**What to work on**: Going line by line through the listing below, count each line that includes the word "valence", and reply with the count only.

**Data listing**:
DFT results

LDA predicts that Mg2Hg2Se3Te [P3m1] (-1% biaxial strain in the (0001) plane) has an energy difference ΔE with respect to the unstrained lattice of 1.554 meV per atom and a mean biaxial stress (tension positive) of -0.853 GPa.

LDA gives Ga6N2P2SbAs [P1] (on the lattice of Al6N2P2SbAs) a DOS within ~0.4 eV of EF of 0.070 states/eV per atom.

PBEsol predicts that Ag2CdSiSe3Te [Cm, No. 8] (+3% equibiaxial strain in (100)) has a calculated energy band gap of 0.17 eV.

Stillinger-Weber (force field) gives Cd3S2Te [I-4m2, No. 119] a volume of 27.6 Å³ per atom.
Simulation summary

[r²SCAN+U] Ba2MnO7Si2(010) surface [#15], outermost layer 2 Ba, subsurface 2 O: on-site magnetic moment μ of the outermost Mn atoms = 4.05 μ_B
[hybrid DFT (HSE06)] Ag2CdGeSe3Te(110) surface [#8], outermost layer half a layer of Se, subsurface Ag and Se, from the bulk band edges: E_vac − E_CBM = 5.38 eV
[r²SCAN with HSE06 band edges] Be2GeP4Si [#82], aluminum incorporated on the germanium sublattice (Al_Ge), in the growth regime where the defect forms most readily: E_form at the VBM (q = 0) = 1.05 eV, E_form at the VBM (q = -1) = 1.11 eV
[hybrid DFT (HSE06)] Hf2Mg3N6Zr(111) surface [#12], outermost layer MgHfN2, subsurface MgZrN2, from the bulk band edges: E_vac − E_CBM = 2.72 eV
[DFT (r2SCAN)] cubic Y2O3 [Ia-3], Si on Y's site next to a vacancy of Y (remark: Si_Y–v_Y(+2) can rearrange into a lower defect; the host may rearrange around Si_Y–v_Y(+2); a lower state of Si_Y–v_Y(+2) may be missing; the host may rearrange around v_Y(+1)): E_bind for (Si_Y–v_Y)[2+] formed from Si_Y[1+] + v_Y[1+] (> 0 is attractive) = 0.55 eV
[DFT (r2SCAN)] BaGa4O7(10-11) surface [#176], outermost layer half a layer of O, subsurface Ba (out of BaO2), 2 O (out of BaO2), Ga, Ga, O, half a layer of O and Ga: theoretical forbidden gap width at the crystal surface = 2.31 eV
[DD-RSH-CAM] Ruddlesden-Popper Ba2O4Sn, missing oxygen atom (v_O), site multiplicity 4, Wyckoff letter e, coordinates 0 0 0.16 (remark: further charges may be stable): transition level ε(1+/2+) measured from the VBM = 3.49 eV, transition level ε(1+/2+) measured down from the CBM = 2.24 eV, transition level ε(0/1+) measured from the VBM = 3.76 eV, transition level ε(0/1+) measured down from the CBM = 1.97 eV
[r²SCAN+rVV10 with HSE06 band edges] Ge2Sb2Se5 [P-3m1], Sb vacancy (remark: Its formation energy is below zero at every Fermi level, so either the crystal takes up this defect in bulk, or a competing phase that would limit it isn't listed): transition level ε(1-/0) measured from the VBM = 0.00 eV, transition level ε(1-/0) measured down from the CBM = 0.46 eV, transition level ε(2-/1-) measured from the VBM = 0.00 eV, transition level ε(2-/1-) measured down from the CBM = 0.46 eV, transition level ε(3-/2-) measured from the VBM = 0.01 eV, transition level ε(3-/2-) measured down from the CBM = 0.45 eV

Simulation summary

Calculations on YCuZnAs2 (P3m1) with derived from HSE06 under pressure (with r2SCAN's cells and pressures) yield a fall in the excess of the least direct HSE06 gap over the band gap for 1% more volume of 41 meV.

Computed values

According to HSE, the (110) surface plane of CoCu<sub>3</sub>Al<sub>4</sub> (P4/mmm, #123) (4.1 Å film) has an electronic density of states near the Fermi level (within about 0.2 eV) of 0.228 states/eV per atom and a largest single-site spin moment (m<sub>max</sub>) of 1.655 μ_B.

Computed values

[r2SCAN+rVV10] In4SbAs3 [P-43m], dilute La solute (remark: it replaces In): solution enthalpy at the solid solubility limit = 1.77 eV, volume change = 9.2 Å³ per solute atom
[r²SCAN] Ta3S2 [Aem2], dilute Si solute (remark: it replaces Ta): solution enthalpy at the solid solubility limit = 1.07 eV, volume change = -7.9 Å³ per solute atom
[r²SCAN] BaMg2Ge2 [I4/mmm], dilute B solute on Ge's site: solution enthalpy at the solid solubility limit = 2.20 eV, volume change = -16.2 Å³ per solute atom
[r²SCAN] dinickel boride [I4/mcm], dilute Si impurity (remark: it replaces B): solution enthalpy at the solid solubility limit = 0.67 eV, volume change = 7.5 Å³ per solute atom
[r²SCAN] L12 Mn3Ir [Pm-3m], dilute Cr impurity (remark: it replaces Mn): solution enthalpy at the solid solubility limit = 0.08 eV, volume change = 0.3 Å³ per solute atom, impurity moment μ_imp = -3.1 Bohr magnetons
[r2SCAN+rVV10] cubic antiperovskite Ba3SnO, dilute Si impurity (remark: it replaces Sn): solution enthalpy at the solid solubility limit = 0.20 eV, volume change = -8.8 Å³ per solute atom, strongest solute–vacancy binding energy among neighboring sites = 0.17 eV
[r²SCAN] Nb3B2 [P4/mbm], dilute Si solute (remark: it replaces B): solution enthalpy at the solid solubility limit = 0.88 eV, volume change = 8.4 Å³ per solute atom
[r2SCAN+rVV10] tantalum iridium telluride [Pmn21], dilute Sr impurity (remark: it replaces Te): solution enthalpy at the solid solubility limit = 2.15 eV, volume change = -1.6 Å³ per solute atom
[r²SCAN] NaCl-type erbium phosphide, dilute Al impurity (remark: it replaces Er): solution enthalpy at the solid solubility limit = 1.83 eV, volume change = -9.7 Å³ per solute atom
[r²SCAN] L12 TiAl3 [Pm-3m], dilute Rh solute (remark: it replaces Al): solution enthalpy at the solid solubility limit = -0.35 eV, volume change = -3.8 Å³ per solute atom
[r²SCAN] Co4Pt5 [I4/mmm], dilute Al solute (remark: it replaces Co): solution enthalpy at the solid solubility limit = 0.38 eV, volume change = 3.4 Å³ per solute atom
[r²SCAN] V2IrB2 [Pnnm], dilute Cr impurity (remark: it replaces V): solution enthalpy at the solid solubility limit = 0.06 eV, volume change = -0.4 Å³ per solute atom, impurity moment μ_imp = 1.6 Bohr magnetons
[r²SCAN] B2 RhAl [Pm-3m], dilute Sr solute (remark: it replaces Al): solution enthalpy at the solid solubility limit = 2.45 eV, volume change = 15.6 Å³ per solute atom
[r²SCAN] EuCo2As2 [I4/mmm], dilute Al impurity (remark: it replaces As): solution enthalpy at the solid solubility limit = 1.40 eV, volume change = 0.3 Å³ per solute atom
[r²SCAN] Ta3GaC2 [P63/mmc], dilute P solute (remark: it replaces Ga): solution enthalpy at the solid solubility limit = 1.68 eV, volume change = -3.2 Å³ per solute atom
[r²SCAN] tetragonal pentamolybdenum trisilicide [I4/mcm], dilute Mg impurity (remark: it replaces Mo): solution enthalpy at the solid solubility limit = 0.66 eV, volume change = 2.3 Å³ per solute atom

Calculated properties

crystal; method; remark; result
Pbam PbZrO3(001) on I-42d CdGeAs2(100); r2SCAN+rVV10; -; "work of separation 1.08 J/m²; shortest distance across 1.80 Å; interface dipole -0.709 eV"
P63/mmc La(0001) on Fm-3m HfC(100); r2SCAN+rVV10; -; "work of separation 2.22 J/m²; shortest distance across 2.58 Å; contact potential -0.876 eV"
Ti5Si3 (10-10) with an Ag (111) overlayer, coincidence cell 2; r2SCAN+rVV10; -; "work of separation 2.86 J/m²; shortest distance across 2.59 Å; contact potential 0.691 eV"
Tl (0001) with a Pt (111) overlayer, coincidence cell 4; r2SCAN+rVV10; -; "work of separation 2.63 J/m²; shortest distance across 2.67 Å; contact potential 2.20 eV"
V (111) with a Pt (111) overlayer, coincidence cell 2; r2SCAN+rVV10; -; "work of separation 6.05 J/m²; shortest distance across 2.43 Å; contact potential 1.91 eV"
SrNbO3 (100) with a TaN (10-10) (P-62m) overlayer; r2SCAN+rVV10; -; "work of separation 2.71 J/m²; shortest distance across 2.04 Å; contact potential 2.51 eV"
Ba3P2O8 (0001) with a PrB6 (111) overlayer; r2SCAN+rVV10; this method failed a lab check: work of separation; work of separation 0.648 J/m²
Cu2ZnGeS4 (001) with an ErMg (100) overlayer; r2SCAN+rVV10; this method failed a lab check: work of separation; work of separation 3.37 J/m²
Cs2S3 (010) with a Bi2O3 (10-1) overlayer; r2SCAN+rVV10; -; "work of separation 0.637 J/m²; shortest distance across 2.83 Å; interface dipole 1.14 eV"
Cu (100) with a ZrTe (10-11) overlayer, coincidence cell 2; r2SCAN+rVV10; -; "work of separation 2.47 J/m²; shortest distance across 2.64 Å; contact potential -1.41 eV"
Er (0001) with a Ho (0001) overlayer; r2SCAN+rVV10; -; "work of separation 2.68 J/m²; shortest distance across 3.46 Å; contact potential -0.00123 eV"
Pr2O2S (01-11) with a Pt (111) overlayer, coincidence cell 2; r2SCAN+rVV10; this method failed a lab check: work of separation; work of separation 1.55 J/m²
GaAsO4 (0001) with an Ag (111) overlayer, coincidence cell 3; r2SCAN+rVV10; this method failed a lab check: work of separation; work of separation 1.21 J/m²
NaBr (100) with a V (100) overlayer; r2SCAN+rVV10; this method failed a lab check: work of separation; work of separation 0.432 J/m²
cubic LaAlO3 (110) with a TiN (100) overlayer; r2SCAN+rVV10; this method failed a lab check: work of separation; work of separation 1.28 J/m²
ZrN (100) with a Zr2Si (001) overlayer; r2SCAN+rVV10; -; "work of separation 3.18 J/m²; shortest distance across 2.26 Å; contact potential 2.04 eV"
C2/m Y2Si2O7(110) on F-43m AlSb(110); r2SCAN+rVV10; -; "work of separation 0.748 J/m²; shortest distance across 1.80 Å; interface dipole -1.72 eV"
RbTbS2 (0001) with a SrTiO3 (110) overlayer; r2SCAN+rVV10; -; "work of separation 0.260 J/m²; shortest distance across 3.06 Å; interface dipole 1.98 eV"
PtCoO2 (0001) with a La2BiO2 (101) overlayer; r2SCAN+rVV10; -; "work of separation 3.07 J/m²; shortest distance across 2.20 Å; contact potential -2.02 eV"
FeS2 (100) with a Ho (10-10) overlayer; r2SCAN+rVV10; this method failed a lab check: work of separation; work of separation 3.42 J/m²
Pbca PdS2(001) on P4mm BaTiO3(100); r2SCAN+rVV10; -; "work of separation 0.750 J/m²; shortest distance across 2.67 Å; interface dipole -0.638 eV"
CoF2 (100) with a Th (111) overlayer; r2SCAN+rVV10; this method failed a lab check: work of separation; work of separation 2.81 J/m²
Si (100) with a K2O (111) overlayer, coincidence cell 3; r2SCAN+rVV10; -; "work of separation 1.85 J/m²; shortest distance across 1.65 Å; interface dipole -4.94 eV"
SrN6 (011) with an InP (110) overlayer; r2SCAN+rVV10; -; "work of separation 0.622 J/m²; shortest distance across 2.35 Å; interface dipole 0.369 eV"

VBr2 (P-3m1); LDA (remark: not the ground state); elastic constant C44: 9.01 GPa; largest spin moment on one atom: 3.122 μB; Poisson's ratio (Hill average): 0.274
PtCoSi<sub>4</sub> (R-3m, no. 166); MACE-MPA-0 (machine-learned potential); elastic constant C44: 44.00 GPa; Poisson's ratio (Hill average): 0.380; longitudinal speed of sound in a polycrystal: 5.652 km/s; transverse speed of sound in a polycrystal: 2.489 km/s; elastic Debye temperature: 342.2 K
Al<sub>4</sub>P<sub>2</sub>AsSb (P-42m, no. 111); PET-OMAD-S (machine-learned potential); elastic constant C44: 45.95 GPa; Poisson's ratio (Hill average): 0.280; Vickers hardness (empirical estimate): 5.398 GPa; longitudinal speed of sound in a polycrystal: 5.952 km/s; transverse speed of sound in a polycrystal: 3.289 km/s; elastic Debye temperature: 383.5 K
Al2PAs (R3m); PET-OMAD-S (machine-learned potential); elastic constant C44: 33.55 GPa; Poisson's ratio (Hill average): 0.283; Vickers hardness (empirical estimate): 5.818 GPa; longitudinal speed of sound in a polycrystal: 6.438 km/s; transverse speed of sound in a polycrystal: 3.544 km/s; elastic Debye temperature: 422.1 K
ordered In<sub>0.5</sub>Ga<sub>0.5</sub>Sb (P3m1, no. 156); LDA; elastic constant C44: 21.92 GPa
Zr<sub>2</sub>GeSiS<sub>2</sub> (P-4m2, no. 115); GGA-PBEsol (remark: doubtful); elastic constant C44: 84.66 GPa; Poisson's ratio (Hill average): 0.220; longitudinal speed of sound in a polycrystal: 6.779 km/s; transverse speed of sound in a polycrystal: 4.060 km/s; elastic Debye temperature: 521.4 K
Sc2CS (P3m1); PET-OMat-S (machine-learned potential); elastic constant C44: 21.76 GPa; Poisson's ratio (Hill average): 0.365; longitudinal speed of sound in a polycrystal: 6.344 km/s; transverse speed of sound in a polycrystal: 2.921 km/s; elastic Debye temperature: 360.1 K
Ti6GaAlC2 (P4/mmm); PET-OMat-S (machine-learned potential); elastic constant C44: 80.68 GPa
Calculated properties

Task: estimate the r2SCAN+rVV10 with HSE06 band edges result for Sb vacancy in Al2BiSb (I-42d).
Answer: transition level above valence band (+1/-1) 0.39 eV, transition level below conduction band (+1/-1) 0.88 eV, transition level above valence band (-1/-2) 1.08 eV, transition level below conduction band (-1/-2) 0.18 eV, transition level above valence band (-2/-3) 1.15 eV and transition level below conduction band (-2/-3) 0.11 eV

Q: What does r2SCAN with HSE06 band edges give for the Cu vacancy in La3CuO2S3 (Pnma) (remark: further charges may be stable)?
A: The transition level above valence band (0/-1) is 0.12 eV and the transition level below conduction band (0/-1) is 1.71 eV.

Q: What does HSE06 give for Se on Cl's site in C7H6Cl2N4 (P21/c) (site 4e at 0.39 0.1 0.78)?
A: The transition level above valence band (+1/0) is 0.71 eV, the transition level below conduction band (+1/0) is 2.94 eV, the transition level above valence band (0/-1) is 2.46 eV and the transition level below conduction band (0/-1) is 1.19 eV.

Task: estimate the r2SCAN with HSE06 band edges result for the Cu vacancy in SrCuScSe2S (Cmcm).
Answer: transition level above valence band (0/-1) 0.02 eV and transition level below conduction band (0/-1) 1.59 eV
DFT results

| crystal | symmetry | method | E_f [eV per atom] |
|---|---|---|---|
| GaIn2N4Sc | C2/m | PET-OMat-S+D3(BJ) (machine-learned potential) | -0.46 |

Within DD-PBE0 on HSE06 geometries, the complex formed by C incorporated on the Si sublattice and P incorporated on the Si sublattice in beta-Si3N4 (charge 0, spin 1/2, about C1 symmetry, nucleus: Si with 4 N at 1.75 to 1.78 Å, 2.99 Å from the atom with the most spin) (remark: the isotropic part lacks core polarization) is found to have an isotropic ²⁹Si hyperfine coupling a of -65.6 MHz and an axial ²⁹Si hyperfine coupling b (A∥ = a + 2b) of -3.90 MHz.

DFT results

Rb4HgP2 (R-3m, rhombohedral) / GGA-PBEsol (remark: doubtful) / mean electronic relative permittivity: 5.057 / mean lattice thermal conductivity at 300 K: 0.858 W/(m K) / lattice thermal conductivity across the c axis at 300 K: 0.874 W/(m K) / lattice thermal conductivity along the c axis at 300 K: 0.826 W/(m K) / mean lattice thermal conductivity at 300 K with a single isotope of each element: 0.860 W/(m K) / long-wavelength refractive index (mean over directions): 2.249
Mg6Se5S (P-62m, hexagonal) / r²SCAN+D4 / mean electron mass: 0.38 m_e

Calculated properties

When C6H2Br2N2O [P2_12_12_1] (2 GPa) is calculated with OFR2, the effective mass of electrons is 3.57 m₀.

**Response area**: 4